Once you reach the line containing "Within HISS, Ca2Ir4InGe3" in the data below, restate each line word for word up to and including the one containing "LaSrBaO3 in C2/c, #15".

===============

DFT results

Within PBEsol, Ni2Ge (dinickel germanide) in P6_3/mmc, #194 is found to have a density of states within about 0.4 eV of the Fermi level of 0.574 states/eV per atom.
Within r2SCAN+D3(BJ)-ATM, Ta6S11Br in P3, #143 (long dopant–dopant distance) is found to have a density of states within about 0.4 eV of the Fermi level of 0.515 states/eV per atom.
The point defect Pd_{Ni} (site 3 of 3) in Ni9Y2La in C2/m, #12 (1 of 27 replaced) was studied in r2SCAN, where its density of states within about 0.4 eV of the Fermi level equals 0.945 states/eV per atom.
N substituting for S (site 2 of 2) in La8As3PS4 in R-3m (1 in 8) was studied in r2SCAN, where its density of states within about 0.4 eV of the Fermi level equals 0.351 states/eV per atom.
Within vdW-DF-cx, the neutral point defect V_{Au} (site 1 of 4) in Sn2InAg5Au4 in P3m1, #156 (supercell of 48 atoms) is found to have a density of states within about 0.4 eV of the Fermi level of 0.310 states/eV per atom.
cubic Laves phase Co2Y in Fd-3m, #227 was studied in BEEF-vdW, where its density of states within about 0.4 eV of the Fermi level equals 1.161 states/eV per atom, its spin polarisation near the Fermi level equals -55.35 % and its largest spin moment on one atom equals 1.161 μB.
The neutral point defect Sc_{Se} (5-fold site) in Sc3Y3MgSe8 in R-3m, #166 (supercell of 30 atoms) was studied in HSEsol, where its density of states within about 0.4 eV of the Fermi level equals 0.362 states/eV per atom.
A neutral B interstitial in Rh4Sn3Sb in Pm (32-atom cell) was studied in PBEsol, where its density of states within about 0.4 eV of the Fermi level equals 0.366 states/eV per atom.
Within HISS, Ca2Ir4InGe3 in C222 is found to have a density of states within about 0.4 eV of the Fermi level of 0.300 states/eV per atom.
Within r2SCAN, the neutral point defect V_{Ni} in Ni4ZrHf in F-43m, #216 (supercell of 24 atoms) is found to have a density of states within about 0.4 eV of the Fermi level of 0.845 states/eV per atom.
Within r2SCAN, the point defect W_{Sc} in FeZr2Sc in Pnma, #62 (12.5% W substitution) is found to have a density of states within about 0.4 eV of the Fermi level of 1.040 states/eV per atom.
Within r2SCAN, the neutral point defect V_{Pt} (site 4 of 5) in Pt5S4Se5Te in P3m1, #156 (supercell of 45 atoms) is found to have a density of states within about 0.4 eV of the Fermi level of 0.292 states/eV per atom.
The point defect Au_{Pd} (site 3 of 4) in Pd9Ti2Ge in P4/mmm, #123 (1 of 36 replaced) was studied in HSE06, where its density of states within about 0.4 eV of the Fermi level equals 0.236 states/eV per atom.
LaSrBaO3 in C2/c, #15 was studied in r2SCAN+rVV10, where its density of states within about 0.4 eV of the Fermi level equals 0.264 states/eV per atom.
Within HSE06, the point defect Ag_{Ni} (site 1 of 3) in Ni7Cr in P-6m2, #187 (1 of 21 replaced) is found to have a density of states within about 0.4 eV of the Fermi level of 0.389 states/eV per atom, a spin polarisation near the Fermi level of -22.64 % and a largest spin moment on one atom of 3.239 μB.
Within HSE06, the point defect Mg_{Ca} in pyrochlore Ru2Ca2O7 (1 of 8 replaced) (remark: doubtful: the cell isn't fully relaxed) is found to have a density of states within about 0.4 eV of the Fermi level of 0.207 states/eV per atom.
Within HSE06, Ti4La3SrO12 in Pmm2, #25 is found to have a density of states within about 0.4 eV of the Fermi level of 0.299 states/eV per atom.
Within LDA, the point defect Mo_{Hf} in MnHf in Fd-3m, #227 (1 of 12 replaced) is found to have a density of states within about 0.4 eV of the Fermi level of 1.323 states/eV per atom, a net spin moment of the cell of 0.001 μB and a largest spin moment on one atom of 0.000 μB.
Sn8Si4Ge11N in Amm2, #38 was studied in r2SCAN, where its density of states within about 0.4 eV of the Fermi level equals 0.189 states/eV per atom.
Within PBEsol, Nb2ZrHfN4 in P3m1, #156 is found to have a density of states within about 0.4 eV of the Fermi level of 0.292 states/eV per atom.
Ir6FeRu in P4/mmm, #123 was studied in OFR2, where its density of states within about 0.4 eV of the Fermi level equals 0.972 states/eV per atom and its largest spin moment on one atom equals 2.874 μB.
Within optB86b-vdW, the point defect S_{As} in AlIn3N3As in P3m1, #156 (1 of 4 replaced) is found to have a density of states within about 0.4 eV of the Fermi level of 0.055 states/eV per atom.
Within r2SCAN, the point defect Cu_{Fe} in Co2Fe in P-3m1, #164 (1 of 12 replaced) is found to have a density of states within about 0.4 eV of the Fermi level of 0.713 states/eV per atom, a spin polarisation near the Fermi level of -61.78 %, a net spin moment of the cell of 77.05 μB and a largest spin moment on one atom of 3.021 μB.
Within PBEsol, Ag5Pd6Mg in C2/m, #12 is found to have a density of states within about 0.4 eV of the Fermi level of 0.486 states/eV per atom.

===============

**Expected answer**:
Within HISS, Ca2Ir4InGe3 in C222 is found to have a density of states within about 0.4 eV of the Fermi level of 0.300 states/eV per atom.
Within r2SCAN, the neutral point defect V_{Ni} in Ni4ZrHf in F-43m, #216 (supercell of 24 atoms) is found to have a density of states within about 0.4 eV of the Fermi level of 0.845 states/eV per atom.
Within r2SCAN, the point defect W_{Sc} in FeZr2Sc in Pnma, #62 (12.5% W substitution) is found to have a density of states within about 0.4 eV of the Fermi level of 1.040 states/eV per atom.
Within r2SCAN, the neutral point defect V_{Pt} (site 4 of 5) in Pt5S4Se5Te in P3m1, #156 (supercell of 45 atoms) is found to have a density of states within about 0.4 eV of the Fermi level of 0.292 states/eV per atom.
The point defect Au_{Pd} (site 3 of 4) in Pd9Ti2Ge in P4/mmm, #123 (1 of 36 replaced) was studied in HSE06, where its density of states within about 0.4 eV of the Fermi level equals 0.236 states/eV per atom.
LaSrBaO3 in C2/c, #15 was studied in r2SCAN+rVV10, where its density of states within about 0.4 eV of the Fermi level equals 0.264 states/eV per atom.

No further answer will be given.